→ **The task**:
Beneath this line are the data; copy exactly the part of them that opens with the line containing "Q: What does LAK" and closes with the line containing "A: The electric", and only that part.
== Dataset extract
Task: estimate the rev-vdW-DF2 result for the reaction Ru(Me-amd)2(CO)2* → Ru(CH3NC(CH2)NCH3)(Me-amd)(CO)2* + H* on Ru(10-11) (Me-amd: N,N'-dimethylacetamidinate) (remark: this method missed its lab check).
Answer: forward activation barrier from the adsorbed reactant 0.31 eV and transition-state level on the energy profile, with the gas-phase reactant as zero -5.06 eV

Q: What does optB88-vdW//rev-vdW-DF2 give for the reaction HCOOH* + Br* → HCOO* + HBr* on Mo(110) precovered with 5.3 Br per nm² (1.12 nm² cell) (remark: not checked against measurements; the layer rearranges into a higher form than its reference, and a lower one may exist)?
A: The energy change of the surface reaction, each species adsorbed on its own is 0.86 eV.

Task: estimate the ωB97M-V without VV10//ωB97X-D3(BJ) result for gaseous GeF3Br (name: bromotrifluorogermane) (remark: not checked against measurements).
Answer: average static electronic dipole polarizability 7.16 Å^3

Q: What does ωB97M-V//ωB97X-D3(BJ) give for the gas-phase ion-pair formation e⁻ + La(iPr-fmd) → La⁺ + iPr-fmd⁻ + e⁻ (iPr-fmd: N,N'-diisopropylformamidinato) (remark: not checked against measurements; a ground state's spin is unsure; an atom's spin-orbit lowering may be too small)?
A: The 0 K thermochemical threshold energy is 8.03 eV.

Q: What does rev-vdW-DF2 give for single cesium adatom on suspended monolayer TaS₂ (1H polytype) without defects (at the saddle point for penetration through the sheet)?
A: The distortion energy of the sheet is 8.20 eV.

Q: What does LAK on r2SCAN geometries give for a Zn atom (bonded to 4 O; 3.46 Å from the defect) at an O vacancy (charge +2; the missing O was bonded to 4 In; nearest metals In at 2.1 Å, In at 2.2 Å, In at 2.4 Å, In at 2.8 Å and Zn at 3.0 Å) in amorphous In-Zn oxide (In:Zn = 1:2) (remark: such values missed their lab check; a learned potential made the glass; includes a lasting rearrangement of the glass; the sign means little, as η is near 1)?
A: The electric quadrupole interaction constant C_Q(⁶⁷Zn) is 19.0 MHz.

Q: What does DLPNO-CCSD(T)/CBS//B3LYP-D4 plus ωB97M-V/SMD solvation give for the breaking of the silicon-silicon bond in Si(OH)₃-SiH₃ (a molecular model of silicon) by HF under aqueous conditions (3 additional explicit H₂O, etchant at 1 mol L⁻¹, associative reaction path) (remark: this method missed its lab check; the change with temperature is unreliable)?
A: The log₁₀(k_TST/s⁻¹) per bond (80 °C, [etchant] = 1 M) is -0.8.

Task: estimate the HSE result for monoclinic (P21/c) ZrO2 with Ti on 25% of the cation sites (stress-free, one quasi-random Zr24Ti8O64 cell) (remark: not checked against measurements).
Answer: min(a_pc, b_pc, c_pc) 5.074 Å, b_pc (a_pc ≤ b_pc ≤ c_pc) 5.107 Å and longest edge of the pseudocubic cell 5.297 Å

Q: What does r2SCAN-D4//ωB97X-D3(BJ) give for the gas-phase oxygen transfer CoCp(CO) + N2O → CoOCp(CO) + N2 (remark: the same calculation in ωB97M-V missed its lab check on transition metals' reaction enthalpies; a species has a lower, rearranged form)?
A: The enthalpy of reaction at 298 K is -139.6 kJ mol⁻¹.

Q: What does r2SCAN+rVV10 give for ZrO₂ in the tetragonal P42/nmc structure with Al replacing 18.8% of the cations, charge-balanced by vacancies on 4.69% of the O sites (0 GPa, Zr₂₆Al₆O₆₁ quasirandom supercell, single configuration) (remark: this method missed its lab check; the tetragonal cell is distorted, and is tetragonal only on average)?
A: The ⟨ε^S⟩, static relative permittivity is 24.9, the lowest eigenvalue of the clamped static dielectric tensor is 20.2, the ε_2^S (static, ε_1^S ≤ ε_2^S ≤ ε_3^S, principal values) is 26.5 and the highest principal static relative permittivity at constant strain is 28.1.

Q: What does r2SCAN with semicore states give for an O atom (bonded to 1 In, 1 Ga and 2 Zn at 1.94 to 2.19 Å) (the lower in coupling of 2 such) in amorphous 1:3:2 indium-gallium-zinc oxide (undefected host, quenched structure no. 3) (remark: such values missed their lab check; a learned potential made the glass)?
A: The nuclear quadrupole coupling constant C_Q of ¹⁷O is 1.45 MHz.

Task: estimate the vdW-DF2 result for Si2Cl6 adsorbed on bare W(110) (coverage 0.88 per nm², intact) (remark: the same calculation in r2SCAN+rVV10 missed its lab check; at best metastable, as a reacted form is lower in r2SCAN+rVV10).
Answer: E_ads (negative for stable adsorption) -0.47 eV

Q: What does r2SCAN+rVV10 give for single Co atom on freestanding monolayer 1H-MoSe₂ with one Mo and three adjacent Se atoms removed from the upper face (adsorbed from above)?
A: The Bader charge on the Co atom is 0.30 e, the Hirshfeld moment on Co is 1.29 μB, the total spin magnetic moment is 1 μB, the shortest cobalt–selenium distance is 2.36 Å and the shortest cobalt–molybdenum distance is 2.53 Å.

Q: What does r²SCAN give for an In atom (neighbours O at 2.02, 2.10, 2.16, 2.17 and 2.22 Å; nearest metal Ga at 2.92 Å; 2.42 Å from the defect) at an O vacancy (charge +2; the missing O was bonded to 3 In and 1 Ga; nearest metals Ga at 2.1 Å, In at 2.3 Å, In at 2.4 Å, In at 2.5 Å and Zn at 3.1 Å) in InGaZnO₄ with an amorphous structure (remark: not checked against measurements; a learned potential made the glass; includes a lasting rearrangement of the glass; without the cell's charged background, about 0.2 eV higher per unit of positive charge; with the core hole its sign may differ)?
A: The initial-state In 1s binding energy relative to the average for indium in the defect-free film is 0.35 eV and the initial-state chemical shift of the In 1s XPS binding energy from the same atom's defect-free value is 0.65 eV.

Q: What does HSE give for a F dopant on an O site complexed with a C dopant on an O site in ordered Hf₀.₅Zr₀.₅O₂ [Pc, #7] (alloy with ordered site occupancies, energetically preferred defect structure taken separately for each charge) (remark: its two charges lie on unlike sites or axes; not checked against measurements)?
A: The (-1/+1) charge transition level above the VBM is 2.90 eV, the pressure derivative of the (+1/-1) level position above the valence-band maximum is -1 meV/GPa and the rate of change with pressure of E_C − E_T for the (+1/-1) level is 12 meV/GPa.

Task: estimate the GGA-PBEsol result for a Sc dopant on a Ni site in B2 nickel monoaluminide (remark: not checked against measurements).
Answer: relaxation volume ΔV_rel 13.6 Å^3, strain derivative of the formation energy under tensile biaxial strain in the (001) plane -102 meV/% and ∂E_form/∂ε for [100] uniaxial loading with free lateral relaxation, tensile strain positive -31 meV/%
====
→ **Answer**:
Q: What does LAK on r2SCAN geometries give for a Zn atom (bonded to 4 O; 3.46 Å from the defect) at an O vacancy (charge +2; the missing O was bonded to 4 In; nearest metals In at 2.1 Å, In at 2.2 Å, In at 2.4 Å, In at 2.8 Å and Zn at 3.0 Å) in amorphous In-Zn oxide (In:Zn = 1:2) (remark: such values missed their lab check; a learned potential made the glass; includes a lasting rearrangement of the glass; the sign means little, as η is near 1)?
A: The electric quadrupole interaction constant C_Q(⁶⁷Zn) is 19.0 MHz.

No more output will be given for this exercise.